Assignment: A complete, exact retyping of the data below is required.

Material provided:

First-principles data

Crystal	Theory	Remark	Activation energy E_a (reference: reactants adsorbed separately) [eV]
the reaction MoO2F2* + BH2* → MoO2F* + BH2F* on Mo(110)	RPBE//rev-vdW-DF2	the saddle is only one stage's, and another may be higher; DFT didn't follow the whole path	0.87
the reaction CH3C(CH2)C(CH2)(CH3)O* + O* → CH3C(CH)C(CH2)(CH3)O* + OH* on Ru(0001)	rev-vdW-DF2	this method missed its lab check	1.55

Result of the exercise:
First-principles data

Crystal	Theory	Remark	Activation energy E_a (reference: reactants adsorbed separately) [eV]
the reaction MoO2F2* + BH2* → MoO2F* + BH2F* on Mo(110)	RPBE//rev-vdW-DF2	the saddle is only one stage's, and another may be higher; DFT didn't follow the whole path	0.87
the reaction CH3C(CH2)C(CH2)(CH3)O* + O* → CH3C(CH)C(CH2)(CH3)O* + OH* on Ru(0001)	rev-vdW-DF2	this method missed its lab check	1.55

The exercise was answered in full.